● **Task item**
Each line of the listing needs to be given again exactly.

● **Dataset content**

Calculated properties

Ti4CO5 (C2/m), (100) slab, 12.2 Å slab by HISS → work function 3.1 eV
Mo2N3 (Cm), (010) slab, 8.5 Å slab by DFT-r2SCAN → work function 4.2 eV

● **Answer section**
Calculated properties

Ti4CO5 (C2/m), (100) slab, 12.2 Å slab by HISS → work function 3.1 eV
Mo2N3 (Cm), (010) slab, 8.5 Å slab by DFT-r2SCAN → work function 4.2 eV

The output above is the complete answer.